In your reply, reproduce the lines from the first one below to the line containing "defect level above", inclusive, exactly as they stand.

-- Input records follows --

{"formula": "HfTa/a-Al2O3", "xc": "ML-r2SCAN", "remark": "a learned potential made the glass", "unrelaxed work of separation [J/m^2]": 3.71}
{"formula": "Rh(111)/1L HfS2 junction", "xc": "ML-r2SCAN+rVV10", "unrelaxed work of separation W_sep [J/m^2]": 1.64}
{"formula": "Rb2Pt3S4", "sg": "Fmmm", "xc": "ML-r2SCAN+rVV10", "electron effective mass [m_0]": 1.11}
{"formula": "BaK2GeSe3S", "sg": "P1", "xc": "ML-r2SCAN and r2SCAN+rVV10", "static dielectric constant": 9.2}
{"formula": "CuPdO3", "sg": "P21/m", "xc": "ML-r2SCAN", "mh* [m_0]": 3.6}
{"formula": "amorphous Ti0.5Si0.33B0.17O1.37N0.36", "xc": "ML-r2SCAN+rVV10", "remark": "a learned potential made the glass", "mass per unit volume [g/cm³]": 3.16}
{"formula": "BaSi6N8", "sg": "Imm2", "case": "T = 300 K", "xc": "ML-r2SCAN", "κ_lat without phonon-isotope scattering [W m⁻¹ K⁻¹]": 23.8}
{"formula": "Mg6HgIr6O16", "sg": "Fd-3m", "xc": "ML-HSE06", "ion-clamped dielectric constant": 4.97}
{"formula": "MgV3N4", "sg": "Cmmm", "xc": "ML-r2SCAN, quasi-harmonic to first order", "mean linear thermal expansion coefficient at 300 K from r2SCAN [ppm/°C]": 7.9}
{"formula": "Mn3AlB4", "sg": "Pmmm", "xc": "ML-r2SCAN", "estimated band gap Eg [eV]": 0.00}
{"formula": "C10F18GeCl4O10", "sg": "C2/m", "xc": "ML-r2SCAN+U+rVV10", "mh* [m_0]": 16.3}
{"formula": "In0.6875Al0.125Ga0.1875P/Al0.625Ga0.375As0.25Sb0.75 heterostructure grown on GaAs(001)", "xc": "ML-HSE06 + SOC", "remark": "this method failed a lab check", "conduction band offset Ec(Al0.625Ga0.375As0.25Sb0.75) − Ec(In0.6875Al0.125Ga0.1875P) [eV]": 0.03}
{"formula": "amorphous SnO2–Al2O3–Ga2O3–ZnO (70.7 mol% SnO2, 14.6 mol% Al2O3, 7.3 mol% Ga2O3, 7.3 mol% ZnO)", "xc": "ML-r2SCAN", "remark": "a learned potential made the glass", "static dielectric constant": 13.1}
{"formula": "BS", "sg": "R-3m", "case": "As on S's site", "xc": "ML-DD-RSH-CAM", "remark": "further charges may be stable", "(+/0) defect level above the top of the valence band [eV]": 0.23}
{"formula": "amorphous Hf54W42Al4 oxide", "xc": "ML-r2SCAN", "remark": "a learned potential made the glass", "static dielectric constant": 13.1}
{"formula": "amorphous Sb18Te15Ga38S29", "xc": "ML-r2SCAN+D3", "remark": "a learned potential made the glass", "formation energy E_f [eV/atom]": -0.39}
Sr2PtInO6 [Fm-3m]; ML-r2SCAN; magnetic moment: 0.100 μB/atom
MnCo3Ni8AgAu3 [C2/c]; ML-r2SCAN; interband ε2 (1.5 eV): 26.7
Ni2SnO3 [Cmc21]; ML-r2SCAN; largest longitudinal g: 214 mV m/N
YNiRuIn [F-43m]; ML-r2SCAN; absorption of a small sphere in water (400 to 700 nm): 17.8 μm²/μm³
Fe3Pt2S2 [R-3m]; ML-r2SCAN; Poisson ratio: 0.354
SnTi2O6 [C2/m], C on O's site; ML-r2SCAN, against HSE06's band edges; defect's deepest level, from the nearer band edge: 1.18 eV
Ba3Ag2Sc2O5S2 [I4/mmm]; ML-r2SCAN; volume: 17.6 Å³/atom
AgSe5 [C2/m]; ML-rev-vdW-DF2; magnetic moment: 0.000 μB/atom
Values estimated by a neural network for materials that may not exist.

ML-r²SCAN gives cubic Co5NiV4 [I-43m] a predicted band gap of 0.00 eV.
ML-r2SCAN+rVV10 gives a-Te-In-As (39 at.% In and 18 at.% As, balance Te) (remark: a learned potential made the glass) a Young's modulus E of 31.0 GPa.
ML-r2SCAN+U gives monoclinic Nb16Ti7 [P21/c] a formation enthalpy of 0.01 eV/atom.
ML-r²SCAN predicts that triclinic K2Te3O7 [P-1] has a K0 of 23.4 GPa.
ML-r2SCAN+rVV10 gives the S-terminated Ti2SC(0001)/TiAl(101) interface (remark: this method failed a lab check) an ideal work of separation of 2.79 J/m².
ML-r2SCAN+rVV10 with HSE06 band edges gives rhombohedral CaPtF6(01-12) on top of cubic GaAs(111)A, fit 3 a valence-band offset (CaPtF6 minus GaAs) of -3.74 eV.
ML-r²SCAN gives Hf2Zr3SbRu6 [C2221] a shear modulus of elasticity of 84 GPa.
ML-r2SCAN+rVV10 with HSE06 band edges predicts that a cubic HfRu(111) contact to tetragonal BaTiO3(100) (remark: this method failed a lab check) has a Schottky barrier height for electrons of 0.15 eV.
ML-r2SCAN with HSE06 band edges predicts that the GaN(0001)/Er3Si5 interface (remark: this method failed a lab check; 4f levels left out) has a Schottky barrier height for electrons of 0.65 eV.
ML-HSE06+D3 predicts that monoclinic Mg3ZnO3HSeCl [P21/m] has a formation enthalpy of -2.03 eV/atom.
ML-r2SCAN+U gives monoclinic FeMn3Cu4Lu8O20 [Pm] an electron effective mass of 6.5 m₀.
ML-r2SCAN+rVV10 with HSE06 band edges gives an orthorhombic Mo2C(101) contact to orthorhombic GeS(100) (remark: this method failed a lab check) a Schottky barrier height for electrons of 0.63 eV.
ML-r2SCAN+rVV10 predicts that a-Si0.889B0.111:H (10 at.% H, ρ = 2.226 g/cm³) (remark: a learned potential made the glass) has a ΔEf of 0.28 eV/atom.
ML-r²SCAN predicts that monoclinic Y12Zn4Si6Ni3Au2 [C2/m] has an ωp of 1.86 eV.
ML-r²SCAN gives orthorhombic MoTl2O4 [Cmce] a K0 of 24.3 GPa.
ML-r2SCAN+rVV10 gives orthorhombic NaSrNVAs2 [Pmma] a shear modulus of elasticity of 31.5 GPa.
ML-r²SCAN gives rhombohedral TiTa4Ca3C4 [R3m] a formation enthalpy of -0.48 eV/atom.
ML-r²SCAN gives triclinic Sn2Be3BaGe2P8 [P1] a predicted band gap of 0.76 eV.
an ML model of a dielectric-dependent hybrid+SOC gives Ba0.5Sr0.5ZrO3/BaSn0.5Ge0.5O3 on Ba0.5Pb0.5TiO3(001) (remark: this method failed a lab check) a valence-band offset (Ba0.5Sr0.5ZrO3 minus BaSn0.5Ge0.5O3) of -0.20 eV.
ML-HSE06+SOC predicts that the interface of Al0.8125In0.1875As with AlP, coherently strained to (001)-oriented InP (remark: this method failed a lab check) has a valence-band offset (In0.1875Al0.8125As minus AlP) of 0.27 eV.
ML-PBEsol gives orthorhombic V2Ti10Ta2RbO5 [Cmcm] a predicted band gap of 0.00 eV.
ML-r2SCAN+rVV10 predicts that a (210)-oriented surface of tetragonal NaRb2SiF7 [P4/mnc] has an IP of 6.87 eV.
ML-r²SCAN predicts that the rhodium–hafnium anti-site defect pair in B2 RhHf (charge: 0) has an antisite pair formation energy (nearby sites) of 2.08 eV.
ML-HSE06 predicts that a substitutional Mg impurity at the In site in trigonal In5AlSe6S [P3m1] (remark: further charges may be stable) has a (0/-1) thermodynamic transition level above the valence band edge of 0.30 eV.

{"formula": "indium molybdenum oxide (In2Mo2O3)", "sg": "No. 13", "xc": "ML-DFT-r2SCAN", "interband imaginary permittivity ε″ at 2 eV": 12.0}
{"formula": "intermetallic LaPtSn2", "sg": "No. 71", "xc": "ML-r2SCAN+rVV10", "interband imaginary permittivity ε″ at 2 eV": 19.2}
{"formula": "LaSeGa2", "sg": "No. 129", "xc": "ML-r2SCAN+rVV10", "interband imaginary permittivity ε″ at 2 eV": 14.7}
{"formula": "Nb4GeO3", "sg": "No. 194", "xc": "ML-DFT-r2SCAN", "interband imaginary permittivity ε″ at 2 eV": 25.7}
{"formula": "Y2NbCu2Pt", "sg": "P-6m2", "xc": "ML-DFT-r2SCAN", "interband imaginary permittivity ε″ at 2 eV": 19.2}
{"formula": "terbium molybdenum silicide (Tb2Mo3Si4)", "sg": "No. 194", "xc": "ML-DFT-r2SCAN", "interband imaginary permittivity ε″ at 2 eV": 20.9}
{"formula": "Zr4Al15Co3Si2C9", "sg": "No. 194", "xc": "ML-DFT-r2SCAN", "interband imaginary permittivity ε″ at 2 eV": 13.8}
{"formula": "Sc3PdGa", "sg": "P21/m", "xc": "ML-DFT-r2SCAN", "interband imaginary permittivity ε″ at 2 eV": 15.7}
{"formula": "Mn4SiB", "sg": "No. 15", "xc": "ML-DFT-r2SCAN", "interband imaginary permittivity ε″ at 2 eV": 22.7}
{"formula": "intermetallic VPdPt2", "sg": "No. 139", "xc": "ML-DFT-r2SCAN", "interband imaginary permittivity ε″ at 2 eV": 37.8}
{"formula": "intermetallic Rh2AgIn", "sg": "No. 123", "xc": "ML-DFT-r2SCAN", "interband imaginary permittivity ε″ at 2 eV": 17.0}
{"formula": "MgAl4Zn3In4Pd4", "sg": "P4/mmm", "xc": "ML-DFT-r2SCAN", "interband imaginary permittivity ε″ at 2 eV": 19.9}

-- Input records concluded --

__Final answer__
{"formula": "HfTa/a-Al2O3", "xc": "ML-r2SCAN", "remark": "a learned potential made the glass", "unrelaxed work of separation [J/m^2]": 3.71}
{"formula": "Rh(111)/1L HfS2 junction", "xc": "ML-r2SCAN+rVV10", "unrelaxed work of separation W_sep [J/m^2]": 1.64}
{"formula": "Rb2Pt3S4", "sg": "Fmmm", "xc": "ML-r2SCAN+rVV10", "electron effective mass [m_0]": 1.11}
{"formula": "BaK2GeSe3S", "sg": "P1", "xc": "ML-r2SCAN and r2SCAN+rVV10", "static dielectric constant": 9.2}
{"formula": "CuPdO3", "sg": "P21/m", "xc": "ML-r2SCAN", "mh* [m_0]": 3.6}
{"formula": "amorphous Ti0.5Si0.33B0.17O1.37N0.36", "xc": "ML-r2SCAN+rVV10", "remark": "a learned potential made the glass", "mass per unit volume [g/cm³]": 3.16}
{"formula": "BaSi6N8", "sg": "Imm2", "case": "T = 300 K", "xc": "ML-r2SCAN", "κ_lat without phonon-isotope scattering [W m⁻¹ K⁻¹]": 23.8}
{"formula": "Mg6HgIr6O16", "sg": "Fd-3m", "xc": "ML-HSE06", "ion-clamped dielectric constant": 4.97}
{"formula": "MgV3N4", "sg": "Cmmm", "xc": "ML-r2SCAN, quasi-harmonic to first order", "mean linear thermal expansion coefficient at 300 K from r2SCAN [ppm/°C]": 7.9}
{"formula": "Mn3AlB4", "sg": "Pmmm", "xc": "ML-r2SCAN", "estimated band gap Eg [eV]": 0.00}
{"formula": "C10F18GeCl4O10", "sg": "C2/m", "xc": "ML-r2SCAN+U+rVV10", "mh* [m_0]": 16.3}
{"formula": "In0.6875Al0.125Ga0.1875P/Al0.625Ga0.375As0.25Sb0.75 heterostructure grown on GaAs(001)", "xc": "ML-HSE06 + SOC", "remark": "this method failed a lab check", "conduction band offset Ec(Al0.625Ga0.375As0.25Sb0.75) − Ec(In0.6875Al0.125Ga0.1875P) [eV]": 0.03}
{"formula": "amorphous SnO2–Al2O3–Ga2O3–ZnO (70.7 mol% SnO2, 14.6 mol% Al2O3, 7.3 mol% Ga2O3, 7.3 mol% ZnO)", "xc": "ML-r2SCAN", "remark": "a learned potential made the glass", "static dielectric constant": 13.1}
{"formula": "BS", "sg": "R-3m", "case": "As on S's site", "xc": "ML-DD-RSH-CAM", "remark": "further charges may be stable", "(+/0) defect level above the top of the valence band [eV]": 0.23}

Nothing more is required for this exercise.